In the records below, find the line that contains "Q: What does ML-r2SCAN+rVV10 with" and the line that contains "A: The transition level above valence band (+1/0)". Set down exactly those lines and every line between them, and nothing more.

- **MATERIALS PROVIDED**:
______

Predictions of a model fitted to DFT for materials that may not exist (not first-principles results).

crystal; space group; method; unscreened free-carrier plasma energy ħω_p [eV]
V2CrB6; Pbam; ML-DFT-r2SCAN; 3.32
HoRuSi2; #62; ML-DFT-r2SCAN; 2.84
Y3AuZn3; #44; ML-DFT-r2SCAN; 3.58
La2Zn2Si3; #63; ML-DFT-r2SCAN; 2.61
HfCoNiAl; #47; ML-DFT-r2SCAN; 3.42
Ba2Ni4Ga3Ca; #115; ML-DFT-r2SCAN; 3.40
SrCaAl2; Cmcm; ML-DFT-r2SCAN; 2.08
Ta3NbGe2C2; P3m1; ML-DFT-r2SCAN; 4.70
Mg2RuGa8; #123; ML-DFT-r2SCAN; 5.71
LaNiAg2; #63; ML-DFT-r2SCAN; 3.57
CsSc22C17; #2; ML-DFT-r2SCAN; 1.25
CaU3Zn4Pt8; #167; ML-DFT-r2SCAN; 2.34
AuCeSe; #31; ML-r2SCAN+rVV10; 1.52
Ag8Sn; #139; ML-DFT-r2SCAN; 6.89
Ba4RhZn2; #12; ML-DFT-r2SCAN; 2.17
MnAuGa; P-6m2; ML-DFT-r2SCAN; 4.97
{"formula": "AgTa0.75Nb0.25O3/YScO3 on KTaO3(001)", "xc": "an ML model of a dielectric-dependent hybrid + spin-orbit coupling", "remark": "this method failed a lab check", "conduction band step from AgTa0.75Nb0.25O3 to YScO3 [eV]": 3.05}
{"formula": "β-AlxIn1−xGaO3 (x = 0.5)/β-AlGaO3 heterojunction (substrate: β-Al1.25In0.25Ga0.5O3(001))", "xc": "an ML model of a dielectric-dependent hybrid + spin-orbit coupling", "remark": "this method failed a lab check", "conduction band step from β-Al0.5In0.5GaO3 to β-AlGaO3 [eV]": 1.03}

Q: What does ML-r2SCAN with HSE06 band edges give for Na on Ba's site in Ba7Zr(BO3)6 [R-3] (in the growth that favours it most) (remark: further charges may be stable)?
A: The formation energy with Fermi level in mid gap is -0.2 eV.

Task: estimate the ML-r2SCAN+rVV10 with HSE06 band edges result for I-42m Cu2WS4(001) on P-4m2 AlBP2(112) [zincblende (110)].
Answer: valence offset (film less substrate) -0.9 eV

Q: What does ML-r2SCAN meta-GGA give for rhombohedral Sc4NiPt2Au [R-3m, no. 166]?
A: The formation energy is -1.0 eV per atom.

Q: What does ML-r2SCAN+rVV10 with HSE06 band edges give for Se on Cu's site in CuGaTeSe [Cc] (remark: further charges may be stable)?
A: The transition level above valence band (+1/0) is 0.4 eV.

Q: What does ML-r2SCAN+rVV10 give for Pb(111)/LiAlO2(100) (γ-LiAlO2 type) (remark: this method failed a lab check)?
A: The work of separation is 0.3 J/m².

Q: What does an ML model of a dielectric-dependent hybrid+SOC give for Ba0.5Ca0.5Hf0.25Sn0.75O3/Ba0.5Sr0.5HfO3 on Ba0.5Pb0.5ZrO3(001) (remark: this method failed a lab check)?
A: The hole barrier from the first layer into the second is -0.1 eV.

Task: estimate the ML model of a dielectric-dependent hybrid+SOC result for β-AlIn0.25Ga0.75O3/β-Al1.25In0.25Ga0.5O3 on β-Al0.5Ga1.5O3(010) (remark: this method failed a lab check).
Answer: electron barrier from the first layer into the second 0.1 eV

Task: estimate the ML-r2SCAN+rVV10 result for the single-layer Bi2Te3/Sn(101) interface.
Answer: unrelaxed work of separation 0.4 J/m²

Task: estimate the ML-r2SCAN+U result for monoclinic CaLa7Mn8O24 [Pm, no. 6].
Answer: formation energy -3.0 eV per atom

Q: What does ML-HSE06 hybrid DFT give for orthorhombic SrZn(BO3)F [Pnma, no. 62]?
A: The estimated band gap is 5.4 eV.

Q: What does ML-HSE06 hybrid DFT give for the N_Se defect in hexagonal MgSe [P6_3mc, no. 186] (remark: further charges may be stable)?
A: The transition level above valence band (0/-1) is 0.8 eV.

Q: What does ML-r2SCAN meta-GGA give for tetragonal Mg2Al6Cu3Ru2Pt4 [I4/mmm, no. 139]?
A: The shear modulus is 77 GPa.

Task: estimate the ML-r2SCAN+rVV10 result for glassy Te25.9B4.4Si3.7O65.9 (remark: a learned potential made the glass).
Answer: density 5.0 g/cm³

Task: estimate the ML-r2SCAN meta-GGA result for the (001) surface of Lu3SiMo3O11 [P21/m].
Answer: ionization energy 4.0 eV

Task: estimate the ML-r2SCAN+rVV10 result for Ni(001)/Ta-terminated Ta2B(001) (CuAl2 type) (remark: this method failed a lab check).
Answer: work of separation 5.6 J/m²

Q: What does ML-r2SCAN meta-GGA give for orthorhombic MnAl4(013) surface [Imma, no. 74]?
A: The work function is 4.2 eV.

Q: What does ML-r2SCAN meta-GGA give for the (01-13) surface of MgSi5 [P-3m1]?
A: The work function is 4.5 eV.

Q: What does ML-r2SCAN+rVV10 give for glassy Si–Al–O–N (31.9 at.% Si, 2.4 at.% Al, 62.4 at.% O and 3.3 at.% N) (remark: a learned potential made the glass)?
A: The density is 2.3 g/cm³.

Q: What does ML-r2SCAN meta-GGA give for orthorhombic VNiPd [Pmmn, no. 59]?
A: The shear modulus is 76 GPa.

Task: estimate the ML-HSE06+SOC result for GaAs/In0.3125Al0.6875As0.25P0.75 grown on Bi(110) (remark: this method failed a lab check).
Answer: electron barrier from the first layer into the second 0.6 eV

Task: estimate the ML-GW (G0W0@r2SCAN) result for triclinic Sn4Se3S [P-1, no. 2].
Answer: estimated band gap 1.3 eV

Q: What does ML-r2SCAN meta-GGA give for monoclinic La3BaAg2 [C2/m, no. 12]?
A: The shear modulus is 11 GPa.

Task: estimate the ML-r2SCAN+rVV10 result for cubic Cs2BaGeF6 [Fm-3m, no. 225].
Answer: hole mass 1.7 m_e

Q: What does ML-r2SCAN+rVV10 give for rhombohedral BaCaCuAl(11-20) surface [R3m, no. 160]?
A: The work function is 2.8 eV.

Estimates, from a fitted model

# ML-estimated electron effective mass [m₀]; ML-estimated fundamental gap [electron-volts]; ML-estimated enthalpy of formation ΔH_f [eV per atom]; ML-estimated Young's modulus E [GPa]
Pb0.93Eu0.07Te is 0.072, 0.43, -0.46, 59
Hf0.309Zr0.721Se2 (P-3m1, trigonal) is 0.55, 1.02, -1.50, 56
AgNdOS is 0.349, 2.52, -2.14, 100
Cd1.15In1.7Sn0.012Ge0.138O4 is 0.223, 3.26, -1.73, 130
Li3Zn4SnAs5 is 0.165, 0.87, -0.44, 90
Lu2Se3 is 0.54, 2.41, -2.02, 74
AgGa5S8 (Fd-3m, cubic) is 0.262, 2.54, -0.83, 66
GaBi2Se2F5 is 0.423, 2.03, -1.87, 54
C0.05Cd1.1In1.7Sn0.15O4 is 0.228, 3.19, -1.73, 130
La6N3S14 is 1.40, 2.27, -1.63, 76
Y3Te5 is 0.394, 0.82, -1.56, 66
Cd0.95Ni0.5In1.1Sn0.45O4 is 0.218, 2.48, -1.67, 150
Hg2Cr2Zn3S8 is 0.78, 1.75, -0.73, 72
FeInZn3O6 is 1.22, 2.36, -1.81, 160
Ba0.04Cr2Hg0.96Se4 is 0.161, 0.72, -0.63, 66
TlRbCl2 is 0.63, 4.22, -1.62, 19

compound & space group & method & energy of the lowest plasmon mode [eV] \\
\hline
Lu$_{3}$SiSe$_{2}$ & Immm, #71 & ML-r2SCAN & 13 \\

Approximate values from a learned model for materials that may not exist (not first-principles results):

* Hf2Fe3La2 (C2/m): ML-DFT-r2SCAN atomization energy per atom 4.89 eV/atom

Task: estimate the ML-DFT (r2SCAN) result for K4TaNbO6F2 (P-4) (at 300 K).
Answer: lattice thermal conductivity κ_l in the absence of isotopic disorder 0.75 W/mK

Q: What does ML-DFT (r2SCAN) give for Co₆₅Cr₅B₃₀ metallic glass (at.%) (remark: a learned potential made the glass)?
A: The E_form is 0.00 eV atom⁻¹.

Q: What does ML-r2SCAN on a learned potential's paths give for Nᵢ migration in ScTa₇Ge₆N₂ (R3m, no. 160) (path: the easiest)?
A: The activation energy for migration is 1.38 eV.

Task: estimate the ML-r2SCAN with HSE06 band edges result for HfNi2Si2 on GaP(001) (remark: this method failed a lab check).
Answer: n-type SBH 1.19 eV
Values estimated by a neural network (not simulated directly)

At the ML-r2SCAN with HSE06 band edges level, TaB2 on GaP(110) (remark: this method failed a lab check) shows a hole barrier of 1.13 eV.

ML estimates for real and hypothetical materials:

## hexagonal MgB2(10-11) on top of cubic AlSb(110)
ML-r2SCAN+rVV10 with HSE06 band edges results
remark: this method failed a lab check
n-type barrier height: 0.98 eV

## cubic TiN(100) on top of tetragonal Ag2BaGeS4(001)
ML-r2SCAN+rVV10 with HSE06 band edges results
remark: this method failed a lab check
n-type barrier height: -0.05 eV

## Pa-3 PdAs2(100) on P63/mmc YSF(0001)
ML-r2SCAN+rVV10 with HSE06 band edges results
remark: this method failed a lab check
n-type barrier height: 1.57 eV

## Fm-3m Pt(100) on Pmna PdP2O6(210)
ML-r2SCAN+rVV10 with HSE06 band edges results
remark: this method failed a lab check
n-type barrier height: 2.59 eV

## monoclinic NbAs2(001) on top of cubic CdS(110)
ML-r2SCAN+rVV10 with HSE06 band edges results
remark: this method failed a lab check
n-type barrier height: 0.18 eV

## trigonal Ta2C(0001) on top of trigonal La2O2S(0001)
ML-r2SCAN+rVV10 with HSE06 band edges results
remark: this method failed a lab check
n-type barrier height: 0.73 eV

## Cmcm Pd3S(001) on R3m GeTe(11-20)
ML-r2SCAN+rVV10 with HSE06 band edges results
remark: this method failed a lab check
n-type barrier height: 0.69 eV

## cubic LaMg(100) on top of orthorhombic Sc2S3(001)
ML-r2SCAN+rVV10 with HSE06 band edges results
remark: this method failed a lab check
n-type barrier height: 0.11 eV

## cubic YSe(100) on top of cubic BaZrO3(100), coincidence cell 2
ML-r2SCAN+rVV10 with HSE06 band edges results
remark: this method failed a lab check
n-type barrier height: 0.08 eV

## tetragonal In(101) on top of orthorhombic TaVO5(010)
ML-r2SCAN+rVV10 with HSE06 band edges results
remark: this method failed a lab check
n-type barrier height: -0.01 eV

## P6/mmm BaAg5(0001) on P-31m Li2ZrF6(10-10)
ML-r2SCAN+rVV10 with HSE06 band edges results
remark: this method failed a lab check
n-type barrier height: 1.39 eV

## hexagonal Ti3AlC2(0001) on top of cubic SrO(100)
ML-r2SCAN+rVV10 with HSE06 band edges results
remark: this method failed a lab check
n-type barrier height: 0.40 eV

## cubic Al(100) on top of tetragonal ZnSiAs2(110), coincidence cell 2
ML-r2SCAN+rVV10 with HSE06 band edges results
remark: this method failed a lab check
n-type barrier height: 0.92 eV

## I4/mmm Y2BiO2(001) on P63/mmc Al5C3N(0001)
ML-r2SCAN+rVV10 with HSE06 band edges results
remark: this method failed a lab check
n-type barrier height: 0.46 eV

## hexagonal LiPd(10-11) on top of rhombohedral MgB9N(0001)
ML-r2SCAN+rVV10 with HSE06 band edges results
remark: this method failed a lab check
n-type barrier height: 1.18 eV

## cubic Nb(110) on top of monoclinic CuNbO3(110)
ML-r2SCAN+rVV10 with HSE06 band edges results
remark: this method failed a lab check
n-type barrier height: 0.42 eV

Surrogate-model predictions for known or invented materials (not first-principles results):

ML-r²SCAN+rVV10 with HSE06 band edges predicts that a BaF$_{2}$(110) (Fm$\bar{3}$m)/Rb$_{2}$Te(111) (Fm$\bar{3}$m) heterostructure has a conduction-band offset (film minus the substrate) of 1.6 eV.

______

- **SOLUTION TO THE PROBLEM**:
Q: What does ML-r2SCAN+rVV10 with HSE06 band edges give for Se on Cu's site in CuGaTeSe [Cc] (remark: further charges may be stable)?
A: The transition level above valence band (+1/0) is 0.4 eV.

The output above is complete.